__ABOUT THIS EXERCISE__:
Once you have read the entries, please say how many lines hold the string "cell", giving the number only.

__Records excerpted from a collection__:
* * * * *

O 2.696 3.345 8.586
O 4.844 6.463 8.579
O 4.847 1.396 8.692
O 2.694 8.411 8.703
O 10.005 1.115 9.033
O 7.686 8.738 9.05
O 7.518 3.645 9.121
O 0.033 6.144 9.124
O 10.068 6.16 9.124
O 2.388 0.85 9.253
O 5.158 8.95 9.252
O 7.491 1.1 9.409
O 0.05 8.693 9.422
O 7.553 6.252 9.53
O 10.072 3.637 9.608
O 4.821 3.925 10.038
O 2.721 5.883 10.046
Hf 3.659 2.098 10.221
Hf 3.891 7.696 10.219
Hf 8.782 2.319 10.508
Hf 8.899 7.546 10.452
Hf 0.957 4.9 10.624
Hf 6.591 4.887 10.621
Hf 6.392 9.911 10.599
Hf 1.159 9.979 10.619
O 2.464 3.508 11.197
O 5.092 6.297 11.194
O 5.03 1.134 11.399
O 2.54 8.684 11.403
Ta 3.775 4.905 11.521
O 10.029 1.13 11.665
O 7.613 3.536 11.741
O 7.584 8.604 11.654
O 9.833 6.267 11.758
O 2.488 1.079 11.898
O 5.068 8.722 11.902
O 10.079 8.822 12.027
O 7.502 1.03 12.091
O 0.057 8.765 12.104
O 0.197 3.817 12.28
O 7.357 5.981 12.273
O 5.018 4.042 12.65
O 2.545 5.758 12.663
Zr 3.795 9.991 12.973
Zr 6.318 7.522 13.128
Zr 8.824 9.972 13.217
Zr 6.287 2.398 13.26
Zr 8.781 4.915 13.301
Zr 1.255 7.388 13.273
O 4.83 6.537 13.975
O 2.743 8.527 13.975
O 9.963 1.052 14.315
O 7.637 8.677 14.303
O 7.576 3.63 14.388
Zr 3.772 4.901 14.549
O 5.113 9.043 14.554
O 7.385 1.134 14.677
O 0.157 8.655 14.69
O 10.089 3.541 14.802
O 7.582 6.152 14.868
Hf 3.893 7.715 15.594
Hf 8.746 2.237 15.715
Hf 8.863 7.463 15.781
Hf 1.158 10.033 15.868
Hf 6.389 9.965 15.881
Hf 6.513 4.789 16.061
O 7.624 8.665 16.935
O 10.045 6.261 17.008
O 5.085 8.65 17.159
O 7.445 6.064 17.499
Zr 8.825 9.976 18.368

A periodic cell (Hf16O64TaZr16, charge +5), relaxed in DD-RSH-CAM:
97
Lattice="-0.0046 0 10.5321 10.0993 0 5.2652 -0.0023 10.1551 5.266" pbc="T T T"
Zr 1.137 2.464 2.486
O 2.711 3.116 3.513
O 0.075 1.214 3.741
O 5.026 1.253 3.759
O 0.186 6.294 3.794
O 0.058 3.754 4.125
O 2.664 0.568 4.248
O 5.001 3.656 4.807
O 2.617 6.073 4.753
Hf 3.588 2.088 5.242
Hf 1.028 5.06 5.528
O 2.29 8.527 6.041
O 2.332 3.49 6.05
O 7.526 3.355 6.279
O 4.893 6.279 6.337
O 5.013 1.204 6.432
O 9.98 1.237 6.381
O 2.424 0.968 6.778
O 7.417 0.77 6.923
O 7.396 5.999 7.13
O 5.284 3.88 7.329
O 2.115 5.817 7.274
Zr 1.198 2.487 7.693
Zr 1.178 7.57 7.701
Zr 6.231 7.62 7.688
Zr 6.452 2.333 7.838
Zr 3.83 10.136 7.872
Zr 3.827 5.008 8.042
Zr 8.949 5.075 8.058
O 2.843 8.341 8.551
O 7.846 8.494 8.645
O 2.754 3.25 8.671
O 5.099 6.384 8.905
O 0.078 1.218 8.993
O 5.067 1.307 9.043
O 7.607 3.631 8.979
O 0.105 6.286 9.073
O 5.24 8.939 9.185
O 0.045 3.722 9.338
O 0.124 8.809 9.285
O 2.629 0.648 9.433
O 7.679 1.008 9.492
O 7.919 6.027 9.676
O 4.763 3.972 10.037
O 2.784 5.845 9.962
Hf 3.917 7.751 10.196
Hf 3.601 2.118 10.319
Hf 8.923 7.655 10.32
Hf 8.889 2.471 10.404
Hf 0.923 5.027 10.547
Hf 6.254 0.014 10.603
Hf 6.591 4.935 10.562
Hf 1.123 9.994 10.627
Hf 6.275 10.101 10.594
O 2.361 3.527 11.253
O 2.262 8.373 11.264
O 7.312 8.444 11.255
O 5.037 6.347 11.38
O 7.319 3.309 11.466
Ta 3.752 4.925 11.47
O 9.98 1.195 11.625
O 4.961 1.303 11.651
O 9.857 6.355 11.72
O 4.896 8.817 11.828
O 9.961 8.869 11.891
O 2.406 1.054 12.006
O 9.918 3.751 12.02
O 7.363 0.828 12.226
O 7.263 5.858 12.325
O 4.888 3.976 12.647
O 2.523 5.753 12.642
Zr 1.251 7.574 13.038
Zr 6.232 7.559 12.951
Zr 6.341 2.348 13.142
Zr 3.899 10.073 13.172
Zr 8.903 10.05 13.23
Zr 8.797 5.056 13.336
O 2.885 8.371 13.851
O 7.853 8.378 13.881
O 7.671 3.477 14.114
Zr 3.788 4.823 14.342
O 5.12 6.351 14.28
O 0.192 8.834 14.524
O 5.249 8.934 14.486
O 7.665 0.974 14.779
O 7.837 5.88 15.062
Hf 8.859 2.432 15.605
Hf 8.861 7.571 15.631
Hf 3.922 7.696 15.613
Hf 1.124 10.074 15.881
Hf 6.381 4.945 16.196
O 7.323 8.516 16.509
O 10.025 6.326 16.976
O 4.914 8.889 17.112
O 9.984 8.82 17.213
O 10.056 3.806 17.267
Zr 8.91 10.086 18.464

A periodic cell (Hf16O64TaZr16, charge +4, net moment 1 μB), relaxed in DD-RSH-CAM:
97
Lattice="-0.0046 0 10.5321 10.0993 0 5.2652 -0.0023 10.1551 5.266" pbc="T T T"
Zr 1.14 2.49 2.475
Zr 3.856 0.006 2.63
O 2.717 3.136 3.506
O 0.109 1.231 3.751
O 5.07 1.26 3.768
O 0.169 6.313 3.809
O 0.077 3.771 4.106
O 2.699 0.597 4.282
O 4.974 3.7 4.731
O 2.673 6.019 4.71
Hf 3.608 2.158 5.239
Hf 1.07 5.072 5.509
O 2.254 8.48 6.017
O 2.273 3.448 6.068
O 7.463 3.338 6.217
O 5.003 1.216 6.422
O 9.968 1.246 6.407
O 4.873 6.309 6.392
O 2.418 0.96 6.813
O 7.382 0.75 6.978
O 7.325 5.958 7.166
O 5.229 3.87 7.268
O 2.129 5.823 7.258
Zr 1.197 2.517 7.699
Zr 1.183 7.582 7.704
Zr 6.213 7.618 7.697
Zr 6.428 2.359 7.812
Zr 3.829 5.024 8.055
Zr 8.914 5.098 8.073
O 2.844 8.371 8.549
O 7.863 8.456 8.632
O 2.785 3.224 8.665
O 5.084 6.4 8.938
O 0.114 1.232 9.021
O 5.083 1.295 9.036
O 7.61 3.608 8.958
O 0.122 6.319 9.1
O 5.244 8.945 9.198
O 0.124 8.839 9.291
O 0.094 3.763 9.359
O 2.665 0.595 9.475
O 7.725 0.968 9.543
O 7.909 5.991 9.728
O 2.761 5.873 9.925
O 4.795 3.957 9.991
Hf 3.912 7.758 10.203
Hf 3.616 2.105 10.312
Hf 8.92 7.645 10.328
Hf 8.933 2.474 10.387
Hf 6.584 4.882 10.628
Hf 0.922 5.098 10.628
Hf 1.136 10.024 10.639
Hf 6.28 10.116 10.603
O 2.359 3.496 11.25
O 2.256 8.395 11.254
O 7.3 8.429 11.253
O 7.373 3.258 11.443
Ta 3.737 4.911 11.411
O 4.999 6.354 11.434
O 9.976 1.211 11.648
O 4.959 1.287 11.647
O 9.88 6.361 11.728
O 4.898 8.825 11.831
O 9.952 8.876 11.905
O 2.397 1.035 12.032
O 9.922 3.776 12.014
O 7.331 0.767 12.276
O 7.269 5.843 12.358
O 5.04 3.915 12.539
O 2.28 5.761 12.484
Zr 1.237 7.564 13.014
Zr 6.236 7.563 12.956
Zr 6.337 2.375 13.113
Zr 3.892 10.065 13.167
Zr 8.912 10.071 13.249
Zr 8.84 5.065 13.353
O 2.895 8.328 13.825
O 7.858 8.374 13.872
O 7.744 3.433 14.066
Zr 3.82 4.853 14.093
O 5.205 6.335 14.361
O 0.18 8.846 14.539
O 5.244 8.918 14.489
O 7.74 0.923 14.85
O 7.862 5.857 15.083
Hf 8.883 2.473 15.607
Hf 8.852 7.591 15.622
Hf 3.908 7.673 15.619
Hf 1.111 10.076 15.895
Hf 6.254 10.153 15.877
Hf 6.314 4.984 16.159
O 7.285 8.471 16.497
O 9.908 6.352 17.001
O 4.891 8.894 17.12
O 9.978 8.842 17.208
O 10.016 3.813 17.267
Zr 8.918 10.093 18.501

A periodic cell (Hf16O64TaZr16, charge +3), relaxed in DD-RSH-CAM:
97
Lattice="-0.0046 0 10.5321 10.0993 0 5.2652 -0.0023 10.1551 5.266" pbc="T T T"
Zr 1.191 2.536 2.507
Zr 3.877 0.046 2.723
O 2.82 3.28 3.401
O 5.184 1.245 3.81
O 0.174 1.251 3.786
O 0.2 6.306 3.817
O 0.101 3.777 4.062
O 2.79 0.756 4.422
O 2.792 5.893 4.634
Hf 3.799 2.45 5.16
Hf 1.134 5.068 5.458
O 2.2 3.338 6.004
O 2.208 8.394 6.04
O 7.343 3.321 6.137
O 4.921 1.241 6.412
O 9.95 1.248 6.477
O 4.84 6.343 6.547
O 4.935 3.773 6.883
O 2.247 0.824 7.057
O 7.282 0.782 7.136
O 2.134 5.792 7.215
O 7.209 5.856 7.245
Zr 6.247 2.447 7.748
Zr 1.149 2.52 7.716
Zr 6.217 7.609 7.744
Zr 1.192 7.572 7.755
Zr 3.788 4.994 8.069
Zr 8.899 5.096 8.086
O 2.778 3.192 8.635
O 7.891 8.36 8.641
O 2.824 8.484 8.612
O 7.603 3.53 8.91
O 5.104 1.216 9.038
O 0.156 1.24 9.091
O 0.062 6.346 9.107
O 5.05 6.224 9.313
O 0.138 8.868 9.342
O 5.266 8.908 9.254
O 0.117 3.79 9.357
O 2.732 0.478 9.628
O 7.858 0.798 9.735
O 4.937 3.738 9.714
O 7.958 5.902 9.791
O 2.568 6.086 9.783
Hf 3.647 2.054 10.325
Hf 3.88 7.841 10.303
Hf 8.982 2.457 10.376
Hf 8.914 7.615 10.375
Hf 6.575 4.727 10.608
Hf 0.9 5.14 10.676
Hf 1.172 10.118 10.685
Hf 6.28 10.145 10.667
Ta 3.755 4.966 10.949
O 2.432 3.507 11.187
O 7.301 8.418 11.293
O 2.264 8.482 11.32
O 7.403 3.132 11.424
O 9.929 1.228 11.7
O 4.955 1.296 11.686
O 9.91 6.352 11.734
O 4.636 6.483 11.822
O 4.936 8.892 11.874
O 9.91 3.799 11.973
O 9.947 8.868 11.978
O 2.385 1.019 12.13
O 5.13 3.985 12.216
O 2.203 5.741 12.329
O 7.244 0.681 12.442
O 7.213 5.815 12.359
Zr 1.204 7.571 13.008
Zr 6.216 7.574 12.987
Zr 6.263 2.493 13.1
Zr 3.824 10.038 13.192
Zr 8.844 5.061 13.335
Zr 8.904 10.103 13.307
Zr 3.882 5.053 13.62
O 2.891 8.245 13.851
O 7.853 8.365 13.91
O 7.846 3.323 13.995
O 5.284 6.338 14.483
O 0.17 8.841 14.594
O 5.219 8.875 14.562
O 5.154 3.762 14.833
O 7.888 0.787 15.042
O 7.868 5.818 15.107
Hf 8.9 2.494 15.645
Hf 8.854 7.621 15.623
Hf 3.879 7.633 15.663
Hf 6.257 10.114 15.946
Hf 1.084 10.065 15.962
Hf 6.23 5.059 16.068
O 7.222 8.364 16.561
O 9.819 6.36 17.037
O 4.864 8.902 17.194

* * * * *

__EXERCISE RESULT__:
3